**What the task asks**: Exactly the lines from the top of the records below through the one containing "I4/mmm (substituted fraction x = 1/4)." must be set down, with no line added or dropped.

**Dataset records**:
Calculated properties

Task: estimate the OFR2 result for Ca substituting for In in rock-salt InSe in Fm-3m (1 in 16).
Answer: density of states within about 0.4 eV of the Fermi energy 0.422 states/eV per atom

Q: What does r2SCAN+SOC give for a neutral V$_{La}$ center (site 2 of 2) in AsGe$_5$La$_8$ in I$\bar{4}$ (calculated in a cell of 28 atoms)?
A: The density of states within about 0.4 eV of the Fermi energy is 0.502 states/eV per atom.

Task: estimate the HSE06 hybrid DFT result for a Lu$_{La}$ center in T′-phase lanthanum copper oxide (substituted fraction x = 1/10).
Answer: density of states within about 0.4 eV of the Fermi energy 0.093 states/eV per atom

Task: estimate the GAM result for AlGaSc$_6$ in Amm2.
Answer: density of states within about 0.4 eV of the Fermi energy 1.307 states/eV per atom

Q: What does HSE06 hybrid DFT give for La4InGa2 in R-3m?
A: The density of states within about 0.4 eV of the Fermi energy is 0.770 states/eV per atom.

Task: estimate the DFT (PBEsol) result for Sn substituting for Sb in In2Al2P3Sb in R3m (1 in 4).
Answer: density of states within about 0.4 eV of the Fermi energy 0.111 states/eV per atom

Task: estimate the HSE06 hybrid DFT result for a Pt$_{Pd}$ center in PdV$_7$ in I4/mmm (substituted fraction x = 1/4).
Answer: density of states within about 0.4 eV of the Fermi energy 0.634 states/eV per atom

Task: estimate the rev-vdW-DF2 result for Cu$_3$Ni$_3$Sn$_2$ in Pmmm.
Answer: density of states within about 0.4 eV of the Fermi energy 0.511 states/eV per atom

Q: What does r2SCAN+SOC give for a neutral Sn vacancy (4-fold site) in Ag6Sn5 in C2/m (33-atom cell)?
A: The density of states within about 0.4 eV of the Fermi energy is 0.343 states/eV per atom.

Q: What does HSE06 hybrid DFT give for a Sn$_{Ga}$ center in AuGaPd$_2$Sc$_4$ in R$\bar{3}$m (substituted fraction x = 1/4)?
A: The density of states within about 0.4 eV of the Fermi energy is 0.509 states/eV per atom.

Task: estimate the rMS-RPBEl result for an As$_{Si}$ center (site 3 of 4) in Ge$_5$Si$_2$Sn in P3m1 (25% As-doped).
Answer: density of states within about 0.4 eV of the Fermi energy 0.176 states/eV per atom

Task: estimate the r2SCAN meta-GGA result for a neutral V$_{I}$ center in Br$_4$Cs$_2$I$_2$Tc in I4/mmm (calculated in a cell of 36 atoms) (remark: doubtful: a missing or small moment may come from starting with too little spin, or none).
Answer: density of states within about 0.4 eV of the Fermi energy 0.872 states/eV per atom

Task: estimate the r2SCAN meta-GGA result for a neutral V$_{Ag}$ center (4-fold site) in Ag$_3$InLa$_2$Zn$_4$ in P$\bar{4}$m2 (calculated in a cell of 30 atoms).
Answer: density of states within about 0.4 eV of the Fermi energy 0.658 states/eV per atom

Task: estimate the DFT-LDA result for a Se$_{Te}$ center in nickel monotelluride in R3m (substituted fraction x = 1/15).
Answer: density of states within about 0.4 eV of the Fermi energy 0.581 states/eV per atom

Task: estimate the r2SCAN meta-GGA result for a Mn$_{Co}$ center in Co$_8$RhS$_8$ in I4/mmm (substituted fraction x = 1/16) (remark: doubtful: the cells may be in different spin or electronic states, so their differences needn't come from the stated change).
Answer: density of states within about 0.4 eV of the Fermi energy 0.429 states/eV per atom

Task: estimate the BEEF-vdW result for a Ti$_{Ta}$ center (next to 5 Si, 2 Ta and 8 V) in NbSi$_6$Ta$_3$V$_6$ in Amm2 (substituted fraction x = 1/6).
Answer: density of states within about 0.4 eV of the Fermi energy 0.687 states/eV per atom

Task: estimate the HISS result for a neutral V$_{Ag}$ center (next to 2 Ag, 6 Ca and 1 Sr) in Ag$_2$CaSr in Pmma (calculated in a cell of 32 atoms).
Answer: density of states within about 0.4 eV of the Fermi energy 0.486 states/eV per atom

Q: What does TPSS give for BiPt$_2$SbSe$_2$ in Pm (remark: doubtful: the average over energy may be far from the value at the Fermi level itself, and can even change the other way)?
A: The density of states within about 0.4 eV of the Fermi energy is 0.446 states/eV per atom.

Task: estimate the DFT (PBEsol) result for an In$_{Cu}$ center in L10 AuCu in P4/mmm (substituted fraction x = 1/16) (remark: doubtful: it relaxed to a cell whose proportions differ from the given one's by over 8%).
Answer: density of states within about 0.4 eV of the Fermi energy 0.304 states/eV per atom

Task: estimate the optB88-vdW result for GeNbPt in Pnma.
Answer: density of states within about 0.4 eV of the Fermi energy 0.613 states/eV per atom

Task: estimate the HISS result for Al$_5$Ti in Cmmm.
Answer: density of states within about 0.4 eV of the Fermi energy 0.470 states/eV per atom

Task: estimate the r2SCAN meta-GGA result for N$_9$Ta$_8$V in R3m (dopants far apart).
Answer: density of states within about 0.4 eV of the Fermi energy 0.050 states/eV per atom

Task: estimate the HSE06 hybrid DFT result for a N$_{O}$ center (site 3 of 3) in LiO$_6$Pb$_2$Ru in P2$_1$/c (substituted fraction x = 1/24).
Answer: density of states within about 0.4 eV of the Fermi energy 0.105 states/eV per atom, spin polarization near E$_F$ -30.24 %, total spin moment m$_s$ of the cell 6.175 μ_B and largest atomic spin magnetic moment 1.554 μ_B

Task: estimate the HSE06 hybrid DFT result for a neutral V$_{C}$ center (site 7 of 7) in C$_7$Hf$_3$Nb$_3$Ta in Cm (calculated in a cell of 42 atoms).
Answer: density of states within about 0.4 eV of the Fermi energy 0.215 states/eV per atom

Task: estimate the r2SCAN+SOC result for a Zn$_{Al}$ center in AlCa$_2$Rh$_3$ in R$\bar{3}$m (substituted fraction x = 1/4).
Answer: density of states within about 0.4 eV of the Fermi energy 0.641 states/eV per atom

Task: estimate the HSE06 hybrid DFT result for a neutral B$_{Ir}$ center in B$_4$HfIr$_3$ in P6$_3$/m (calculated in a cell of 32 atoms).
Answer: density of states within about 0.4 eV of the Fermi energy 0.172 states/eV per atom

Q: What does HSE06 hybrid DFT give for a neutral Rh vacancy in Fe4Rh4Ni5 in P-1 (26-atom cell)?
A: The density of states within about 0.4 eV of the Fermi energy is 0.322 states/eV per atom, the spin polarization near E$_F$ is -32.79 %, the total spin moment m$_s$ of the cell is 40.8 μ_B and the largest atomic spin magnetic moment is 3.496 μ_B.

Q: What does LAK give for a neutral V$_{Ag}$ center in Ag$_2$Ca$_3$Pd in P4/mmm (calculated in a cell of 24 atoms)?
A: The density of states within about 0.4 eV of the Fermi energy is 0.540 states/eV per atom.

Q: What does DFT (PBEsol) give for CSc$_5$Se$_4$ in I4/m?
A: The density of states within about 0.4 eV of the Fermi energy is 0.462 states/eV per atom.

Q: What does vdW-DF3-opt1 give for Ti5Co6Ni in Immm?
A: The density of states within about 0.4 eV of the Fermi energy is 0.812 states/eV per atom.

Task: estimate the MVS result for Al$_3$Pt$_2$ in P$\bar{3}$m1.
Answer: density of states within about 0.4 eV of the Fermi energy 0.180 states/eV per atom

Task: estimate the DFT-LDA result for IrRu$_3$ in P3m1 (remark: doubtful: the k-mesh, or the interpolation on it, may be too coarse).
Answer: density of states within about 0.4 eV of the Fermi energy 0.832 states/eV per atom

**Response area**:
Calculated properties

Task: estimate the OFR2 result for Ca substituting for In in rock-salt InSe in Fm-3m (1 in 16).
Answer: density of states within about 0.4 eV of the Fermi energy 0.422 states/eV per atom

Q: What does r2SCAN+SOC give for a neutral V$_{La}$ center (site 2 of 2) in AsGe$_5$La$_8$ in I$\bar{4}$ (calculated in a cell of 28 atoms)?
A: The density of states within about 0.4 eV of the Fermi energy is 0.502 states/eV per atom.

Task: estimate the HSE06 hybrid DFT result for a Lu$_{La}$ center in T′-phase lanthanum copper oxide (substituted fraction x = 1/10).
Answer: density of states within about 0.4 eV of the Fermi energy 0.093 states/eV per atom

Task: estimate the GAM result for AlGaSc$_6$ in Amm2.
Answer: density of states within about 0.4 eV of the Fermi energy 1.307 states/eV per atom

Q: What does HSE06 hybrid DFT give for La4InGa2 in R-3m?
A: The density of states within about 0.4 eV of the Fermi energy is 0.770 states/eV per atom.

Task: estimate the DFT (PBEsol) result for Sn substituting for Sb in In2Al2P3Sb in R3m (1 in 4).
Answer: density of states within about 0.4 eV of the Fermi energy 0.111 states/eV per atom

Task: estimate the HSE06 hybrid DFT result for a Pt$_{Pd}$ center in PdV$_7$ in I4/mmm (substituted fraction x = 1/4).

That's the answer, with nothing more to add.